WHAT YOU SHOULD DO ::
Nothing below is to be printed except the lines between the line holding "P 8.328 2.409 -11.095" and the line holding "P 4.179 -2.413 -7.672", inclusive, each exactly as it appears.

┌────────

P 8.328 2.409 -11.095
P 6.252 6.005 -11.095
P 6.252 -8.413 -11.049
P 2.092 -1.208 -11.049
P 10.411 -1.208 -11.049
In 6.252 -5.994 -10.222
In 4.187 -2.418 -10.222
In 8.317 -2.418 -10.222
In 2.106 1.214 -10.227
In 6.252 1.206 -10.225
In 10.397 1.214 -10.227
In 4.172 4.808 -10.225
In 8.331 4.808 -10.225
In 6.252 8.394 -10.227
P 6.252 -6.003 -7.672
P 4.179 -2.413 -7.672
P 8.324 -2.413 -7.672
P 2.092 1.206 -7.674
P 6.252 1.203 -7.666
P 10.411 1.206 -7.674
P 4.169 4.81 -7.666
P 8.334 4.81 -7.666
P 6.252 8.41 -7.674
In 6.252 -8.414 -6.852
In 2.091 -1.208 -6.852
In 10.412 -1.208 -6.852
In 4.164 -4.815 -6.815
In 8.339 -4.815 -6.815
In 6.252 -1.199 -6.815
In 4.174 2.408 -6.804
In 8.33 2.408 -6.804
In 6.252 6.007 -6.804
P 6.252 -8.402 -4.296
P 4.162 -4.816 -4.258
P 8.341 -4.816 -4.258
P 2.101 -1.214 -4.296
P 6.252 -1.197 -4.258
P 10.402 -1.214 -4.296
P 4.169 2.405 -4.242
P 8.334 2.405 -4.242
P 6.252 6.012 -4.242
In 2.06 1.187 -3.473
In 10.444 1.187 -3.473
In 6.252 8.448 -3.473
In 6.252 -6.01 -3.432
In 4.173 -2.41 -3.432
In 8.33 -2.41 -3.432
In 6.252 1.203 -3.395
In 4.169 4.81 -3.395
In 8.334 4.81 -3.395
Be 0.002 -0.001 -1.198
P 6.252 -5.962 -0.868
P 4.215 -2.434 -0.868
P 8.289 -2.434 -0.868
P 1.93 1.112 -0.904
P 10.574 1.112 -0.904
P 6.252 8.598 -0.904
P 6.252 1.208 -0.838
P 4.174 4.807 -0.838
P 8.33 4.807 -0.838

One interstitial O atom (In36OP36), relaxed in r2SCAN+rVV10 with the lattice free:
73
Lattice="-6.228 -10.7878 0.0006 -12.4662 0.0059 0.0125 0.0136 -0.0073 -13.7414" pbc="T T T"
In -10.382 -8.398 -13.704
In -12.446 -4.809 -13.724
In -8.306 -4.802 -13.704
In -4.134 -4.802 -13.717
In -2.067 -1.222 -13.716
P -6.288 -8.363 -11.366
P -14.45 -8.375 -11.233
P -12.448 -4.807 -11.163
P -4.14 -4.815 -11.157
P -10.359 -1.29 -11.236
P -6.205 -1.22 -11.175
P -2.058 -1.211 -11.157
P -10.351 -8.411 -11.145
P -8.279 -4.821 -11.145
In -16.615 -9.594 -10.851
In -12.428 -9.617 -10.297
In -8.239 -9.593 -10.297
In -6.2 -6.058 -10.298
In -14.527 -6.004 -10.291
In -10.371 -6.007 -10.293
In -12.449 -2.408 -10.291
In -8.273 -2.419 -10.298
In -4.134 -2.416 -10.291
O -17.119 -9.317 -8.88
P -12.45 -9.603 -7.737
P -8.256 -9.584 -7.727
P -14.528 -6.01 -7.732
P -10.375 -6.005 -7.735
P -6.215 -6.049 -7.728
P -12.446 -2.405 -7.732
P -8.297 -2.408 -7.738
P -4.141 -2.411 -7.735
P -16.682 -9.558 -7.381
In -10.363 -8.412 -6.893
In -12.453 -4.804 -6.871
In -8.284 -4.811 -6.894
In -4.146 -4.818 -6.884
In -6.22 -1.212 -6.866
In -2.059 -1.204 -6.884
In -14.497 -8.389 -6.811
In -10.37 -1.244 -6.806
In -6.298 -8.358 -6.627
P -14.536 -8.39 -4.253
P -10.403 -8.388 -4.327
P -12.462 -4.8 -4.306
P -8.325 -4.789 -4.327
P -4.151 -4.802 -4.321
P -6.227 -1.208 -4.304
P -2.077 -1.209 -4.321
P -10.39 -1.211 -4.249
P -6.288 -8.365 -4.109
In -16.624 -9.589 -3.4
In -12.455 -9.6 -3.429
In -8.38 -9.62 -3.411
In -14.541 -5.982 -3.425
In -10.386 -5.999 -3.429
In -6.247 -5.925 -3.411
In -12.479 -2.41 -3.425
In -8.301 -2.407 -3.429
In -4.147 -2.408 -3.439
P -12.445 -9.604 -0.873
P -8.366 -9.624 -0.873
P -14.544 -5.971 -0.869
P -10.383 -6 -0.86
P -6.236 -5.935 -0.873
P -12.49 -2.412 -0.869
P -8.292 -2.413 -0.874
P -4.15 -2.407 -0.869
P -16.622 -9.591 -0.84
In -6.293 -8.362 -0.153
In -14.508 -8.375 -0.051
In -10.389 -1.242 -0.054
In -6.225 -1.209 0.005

└────────
┌────────

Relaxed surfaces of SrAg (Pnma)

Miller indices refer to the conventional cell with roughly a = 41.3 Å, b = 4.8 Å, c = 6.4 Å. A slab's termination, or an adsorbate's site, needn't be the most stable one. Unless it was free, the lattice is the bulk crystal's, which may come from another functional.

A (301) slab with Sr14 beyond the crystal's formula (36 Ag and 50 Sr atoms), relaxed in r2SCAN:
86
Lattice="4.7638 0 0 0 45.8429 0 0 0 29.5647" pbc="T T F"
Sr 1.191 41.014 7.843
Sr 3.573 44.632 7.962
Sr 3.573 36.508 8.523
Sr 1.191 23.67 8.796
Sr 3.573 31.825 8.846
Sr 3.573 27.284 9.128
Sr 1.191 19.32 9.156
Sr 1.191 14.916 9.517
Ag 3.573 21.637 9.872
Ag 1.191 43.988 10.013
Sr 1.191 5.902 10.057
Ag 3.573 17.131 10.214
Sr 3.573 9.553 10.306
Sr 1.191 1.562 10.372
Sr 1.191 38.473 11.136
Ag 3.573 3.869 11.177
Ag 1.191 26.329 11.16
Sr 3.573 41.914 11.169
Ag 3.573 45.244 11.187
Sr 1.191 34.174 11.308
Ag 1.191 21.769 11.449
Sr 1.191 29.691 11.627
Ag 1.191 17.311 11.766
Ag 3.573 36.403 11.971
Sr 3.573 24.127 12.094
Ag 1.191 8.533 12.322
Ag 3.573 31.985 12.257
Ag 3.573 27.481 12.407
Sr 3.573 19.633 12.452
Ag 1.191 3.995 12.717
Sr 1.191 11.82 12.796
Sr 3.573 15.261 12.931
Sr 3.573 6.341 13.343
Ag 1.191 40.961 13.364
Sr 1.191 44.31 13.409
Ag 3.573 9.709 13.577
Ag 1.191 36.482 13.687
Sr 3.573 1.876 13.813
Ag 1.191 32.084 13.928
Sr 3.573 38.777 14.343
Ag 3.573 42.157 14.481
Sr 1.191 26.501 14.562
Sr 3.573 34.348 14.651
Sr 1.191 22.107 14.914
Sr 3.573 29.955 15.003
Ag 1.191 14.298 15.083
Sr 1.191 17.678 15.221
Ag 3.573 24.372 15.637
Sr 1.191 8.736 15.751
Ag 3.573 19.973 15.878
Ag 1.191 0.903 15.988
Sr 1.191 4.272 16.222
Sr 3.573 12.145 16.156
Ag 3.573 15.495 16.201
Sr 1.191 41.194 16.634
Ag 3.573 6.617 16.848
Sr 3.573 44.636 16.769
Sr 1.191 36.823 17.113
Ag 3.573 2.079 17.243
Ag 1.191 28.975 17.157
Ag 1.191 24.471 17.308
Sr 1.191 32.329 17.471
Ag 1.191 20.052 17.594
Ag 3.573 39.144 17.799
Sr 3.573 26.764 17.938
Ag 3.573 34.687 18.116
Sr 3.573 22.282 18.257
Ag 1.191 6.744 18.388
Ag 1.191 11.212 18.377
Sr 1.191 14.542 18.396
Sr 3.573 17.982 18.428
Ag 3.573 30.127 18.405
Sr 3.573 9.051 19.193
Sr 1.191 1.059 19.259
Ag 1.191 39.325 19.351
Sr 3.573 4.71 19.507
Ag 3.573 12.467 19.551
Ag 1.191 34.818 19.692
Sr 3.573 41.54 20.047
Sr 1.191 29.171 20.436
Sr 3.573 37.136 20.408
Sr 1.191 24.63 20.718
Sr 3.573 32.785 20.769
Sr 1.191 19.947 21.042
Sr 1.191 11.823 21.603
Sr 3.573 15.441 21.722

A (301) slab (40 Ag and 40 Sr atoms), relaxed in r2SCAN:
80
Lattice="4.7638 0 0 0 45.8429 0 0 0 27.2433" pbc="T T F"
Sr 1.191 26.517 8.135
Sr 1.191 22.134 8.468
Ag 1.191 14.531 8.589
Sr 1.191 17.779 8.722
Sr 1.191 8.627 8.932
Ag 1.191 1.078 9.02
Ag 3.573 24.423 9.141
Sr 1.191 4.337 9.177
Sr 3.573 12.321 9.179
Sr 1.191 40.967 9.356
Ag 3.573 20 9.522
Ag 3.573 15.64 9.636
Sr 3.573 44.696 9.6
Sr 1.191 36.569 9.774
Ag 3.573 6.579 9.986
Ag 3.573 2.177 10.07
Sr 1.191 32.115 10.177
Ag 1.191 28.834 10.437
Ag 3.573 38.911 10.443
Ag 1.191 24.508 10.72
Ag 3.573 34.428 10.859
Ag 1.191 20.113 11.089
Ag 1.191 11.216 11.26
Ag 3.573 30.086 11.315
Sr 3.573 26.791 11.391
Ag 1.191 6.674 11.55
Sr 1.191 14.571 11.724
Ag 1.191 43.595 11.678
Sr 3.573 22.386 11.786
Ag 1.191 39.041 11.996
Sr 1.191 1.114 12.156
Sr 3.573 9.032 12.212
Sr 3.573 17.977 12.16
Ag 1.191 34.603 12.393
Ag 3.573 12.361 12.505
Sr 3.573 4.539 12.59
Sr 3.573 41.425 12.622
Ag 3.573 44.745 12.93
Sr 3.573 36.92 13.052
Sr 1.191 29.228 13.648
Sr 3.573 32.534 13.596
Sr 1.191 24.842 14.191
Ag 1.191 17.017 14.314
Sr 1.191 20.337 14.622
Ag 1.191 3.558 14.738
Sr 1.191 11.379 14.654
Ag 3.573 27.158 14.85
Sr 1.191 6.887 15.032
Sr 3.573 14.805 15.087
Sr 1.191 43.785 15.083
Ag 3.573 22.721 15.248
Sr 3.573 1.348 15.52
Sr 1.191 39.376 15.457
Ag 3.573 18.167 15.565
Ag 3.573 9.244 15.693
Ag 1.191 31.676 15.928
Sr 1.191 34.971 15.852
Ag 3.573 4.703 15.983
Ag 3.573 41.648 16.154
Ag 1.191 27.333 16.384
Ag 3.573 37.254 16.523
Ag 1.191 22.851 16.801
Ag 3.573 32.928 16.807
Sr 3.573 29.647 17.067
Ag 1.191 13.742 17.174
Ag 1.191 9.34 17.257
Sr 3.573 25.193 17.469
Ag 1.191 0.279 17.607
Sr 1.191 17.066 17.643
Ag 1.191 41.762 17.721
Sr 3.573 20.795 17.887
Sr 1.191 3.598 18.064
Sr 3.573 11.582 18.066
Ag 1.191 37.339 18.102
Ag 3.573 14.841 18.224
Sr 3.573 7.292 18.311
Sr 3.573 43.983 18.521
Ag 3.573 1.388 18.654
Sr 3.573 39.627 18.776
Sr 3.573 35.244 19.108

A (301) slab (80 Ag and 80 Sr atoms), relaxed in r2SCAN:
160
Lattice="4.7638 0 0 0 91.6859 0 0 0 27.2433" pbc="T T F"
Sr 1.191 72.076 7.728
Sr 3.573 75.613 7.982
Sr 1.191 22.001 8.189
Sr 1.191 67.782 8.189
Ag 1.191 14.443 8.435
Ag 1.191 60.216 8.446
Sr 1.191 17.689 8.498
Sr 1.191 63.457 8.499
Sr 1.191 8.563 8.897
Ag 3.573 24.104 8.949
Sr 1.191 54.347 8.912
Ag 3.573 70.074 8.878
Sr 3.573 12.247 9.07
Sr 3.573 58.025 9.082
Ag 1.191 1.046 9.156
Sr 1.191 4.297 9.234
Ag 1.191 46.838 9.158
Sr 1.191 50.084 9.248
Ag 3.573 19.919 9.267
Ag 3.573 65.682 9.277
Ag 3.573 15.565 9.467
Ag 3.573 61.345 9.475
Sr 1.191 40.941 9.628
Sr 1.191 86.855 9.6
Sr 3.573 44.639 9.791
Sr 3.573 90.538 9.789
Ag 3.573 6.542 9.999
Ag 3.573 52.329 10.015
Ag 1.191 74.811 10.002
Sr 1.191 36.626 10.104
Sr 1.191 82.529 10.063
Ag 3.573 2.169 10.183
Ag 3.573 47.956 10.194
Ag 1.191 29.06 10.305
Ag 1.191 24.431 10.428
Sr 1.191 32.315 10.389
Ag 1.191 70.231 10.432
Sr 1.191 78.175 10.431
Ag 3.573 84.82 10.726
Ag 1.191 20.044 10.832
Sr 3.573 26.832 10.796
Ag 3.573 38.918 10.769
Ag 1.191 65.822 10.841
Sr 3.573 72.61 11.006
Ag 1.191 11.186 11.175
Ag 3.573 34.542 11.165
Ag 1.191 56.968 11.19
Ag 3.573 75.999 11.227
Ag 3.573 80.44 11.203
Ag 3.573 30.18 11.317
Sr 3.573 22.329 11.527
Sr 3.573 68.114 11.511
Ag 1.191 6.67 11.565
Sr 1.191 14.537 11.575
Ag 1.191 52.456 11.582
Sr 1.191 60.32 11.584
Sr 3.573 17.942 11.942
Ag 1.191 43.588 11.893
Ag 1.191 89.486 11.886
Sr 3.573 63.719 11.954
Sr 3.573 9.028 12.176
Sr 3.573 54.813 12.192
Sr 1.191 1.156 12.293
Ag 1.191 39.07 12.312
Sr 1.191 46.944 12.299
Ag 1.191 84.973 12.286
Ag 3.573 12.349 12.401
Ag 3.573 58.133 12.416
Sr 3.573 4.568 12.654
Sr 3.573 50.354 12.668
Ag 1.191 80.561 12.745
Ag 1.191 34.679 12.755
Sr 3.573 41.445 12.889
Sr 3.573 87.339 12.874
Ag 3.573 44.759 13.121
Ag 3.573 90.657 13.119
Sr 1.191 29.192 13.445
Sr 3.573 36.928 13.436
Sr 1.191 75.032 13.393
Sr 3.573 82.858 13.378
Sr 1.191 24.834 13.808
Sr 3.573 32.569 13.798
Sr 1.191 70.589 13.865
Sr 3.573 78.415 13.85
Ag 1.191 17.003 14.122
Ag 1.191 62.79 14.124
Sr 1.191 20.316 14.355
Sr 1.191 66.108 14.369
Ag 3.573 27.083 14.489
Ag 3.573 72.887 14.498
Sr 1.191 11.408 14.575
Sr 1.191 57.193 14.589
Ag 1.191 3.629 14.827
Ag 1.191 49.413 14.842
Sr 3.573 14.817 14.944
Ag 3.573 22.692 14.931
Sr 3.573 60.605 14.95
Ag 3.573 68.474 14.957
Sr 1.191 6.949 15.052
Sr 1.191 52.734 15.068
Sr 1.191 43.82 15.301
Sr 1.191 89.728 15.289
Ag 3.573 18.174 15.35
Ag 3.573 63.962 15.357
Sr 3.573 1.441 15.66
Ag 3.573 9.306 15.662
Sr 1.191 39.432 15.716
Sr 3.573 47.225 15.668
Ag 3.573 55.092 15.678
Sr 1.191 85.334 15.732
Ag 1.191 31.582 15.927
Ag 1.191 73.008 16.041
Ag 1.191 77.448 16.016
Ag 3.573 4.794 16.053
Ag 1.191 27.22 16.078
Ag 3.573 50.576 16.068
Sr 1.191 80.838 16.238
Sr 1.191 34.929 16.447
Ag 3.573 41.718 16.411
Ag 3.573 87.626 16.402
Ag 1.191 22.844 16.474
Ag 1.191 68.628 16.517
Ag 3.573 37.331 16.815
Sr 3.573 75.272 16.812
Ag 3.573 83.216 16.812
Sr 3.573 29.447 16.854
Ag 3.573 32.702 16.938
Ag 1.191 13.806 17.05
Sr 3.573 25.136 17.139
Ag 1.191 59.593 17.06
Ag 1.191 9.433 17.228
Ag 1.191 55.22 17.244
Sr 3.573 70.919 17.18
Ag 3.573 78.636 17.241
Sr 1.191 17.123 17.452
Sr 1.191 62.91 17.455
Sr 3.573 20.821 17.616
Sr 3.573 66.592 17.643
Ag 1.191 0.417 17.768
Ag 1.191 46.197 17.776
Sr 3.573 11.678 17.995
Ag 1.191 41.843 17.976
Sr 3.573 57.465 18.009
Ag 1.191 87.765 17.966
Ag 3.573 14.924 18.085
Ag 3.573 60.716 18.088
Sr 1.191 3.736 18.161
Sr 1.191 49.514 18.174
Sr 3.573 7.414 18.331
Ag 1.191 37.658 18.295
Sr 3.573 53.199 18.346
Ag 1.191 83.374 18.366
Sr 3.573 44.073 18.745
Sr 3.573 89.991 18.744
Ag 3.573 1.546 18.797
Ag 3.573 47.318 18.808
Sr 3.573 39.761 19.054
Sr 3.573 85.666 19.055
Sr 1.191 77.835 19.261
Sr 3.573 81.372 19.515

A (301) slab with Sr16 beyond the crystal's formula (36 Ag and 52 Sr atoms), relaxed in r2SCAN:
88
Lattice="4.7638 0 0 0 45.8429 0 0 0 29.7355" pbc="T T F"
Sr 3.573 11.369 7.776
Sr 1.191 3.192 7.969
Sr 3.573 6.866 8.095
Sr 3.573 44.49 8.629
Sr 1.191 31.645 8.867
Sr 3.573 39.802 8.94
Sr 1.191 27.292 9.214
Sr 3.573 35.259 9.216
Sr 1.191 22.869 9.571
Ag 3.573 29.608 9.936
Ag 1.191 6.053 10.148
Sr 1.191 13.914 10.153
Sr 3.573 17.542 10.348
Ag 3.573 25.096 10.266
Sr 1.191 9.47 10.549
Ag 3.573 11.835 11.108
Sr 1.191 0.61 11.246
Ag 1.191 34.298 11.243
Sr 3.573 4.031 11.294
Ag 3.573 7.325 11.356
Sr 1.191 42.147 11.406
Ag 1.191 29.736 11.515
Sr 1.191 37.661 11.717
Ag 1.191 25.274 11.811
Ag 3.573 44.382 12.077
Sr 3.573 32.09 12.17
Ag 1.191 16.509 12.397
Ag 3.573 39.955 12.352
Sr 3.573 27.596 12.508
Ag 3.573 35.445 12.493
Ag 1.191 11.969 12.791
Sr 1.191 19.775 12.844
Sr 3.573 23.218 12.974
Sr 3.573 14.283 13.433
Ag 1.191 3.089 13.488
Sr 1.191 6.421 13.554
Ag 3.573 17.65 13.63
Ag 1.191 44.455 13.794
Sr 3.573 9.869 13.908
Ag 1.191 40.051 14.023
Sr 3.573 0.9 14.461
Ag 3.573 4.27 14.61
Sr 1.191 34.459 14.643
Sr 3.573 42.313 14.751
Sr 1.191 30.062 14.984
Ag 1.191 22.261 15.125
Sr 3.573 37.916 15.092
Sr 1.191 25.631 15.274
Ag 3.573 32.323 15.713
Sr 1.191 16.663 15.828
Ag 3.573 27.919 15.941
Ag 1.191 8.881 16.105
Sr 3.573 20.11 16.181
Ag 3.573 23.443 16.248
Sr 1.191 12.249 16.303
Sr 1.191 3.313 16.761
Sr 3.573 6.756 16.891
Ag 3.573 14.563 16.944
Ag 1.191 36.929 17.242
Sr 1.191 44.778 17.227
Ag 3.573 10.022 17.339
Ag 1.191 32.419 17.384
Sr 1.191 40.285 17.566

└────────

WRITTEN RESPONSE ::
P 8.328 2.409 -11.095
P 6.252 6.005 -11.095
P 6.252 -8.413 -11.049
P 2.092 -1.208 -11.049
P 10.411 -1.208 -11.049
In 6.252 -5.994 -10.222
In 4.187 -2.418 -10.222
In 8.317 -2.418 -10.222
In 2.106 1.214 -10.227
In 6.252 1.206 -10.225
In 10.397 1.214 -10.227
In 4.172 4.808 -10.225
In 8.331 4.808 -10.225
In 6.252 8.394 -10.227
P 6.252 -6.003 -7.672
P 4.179 -2.413 -7.672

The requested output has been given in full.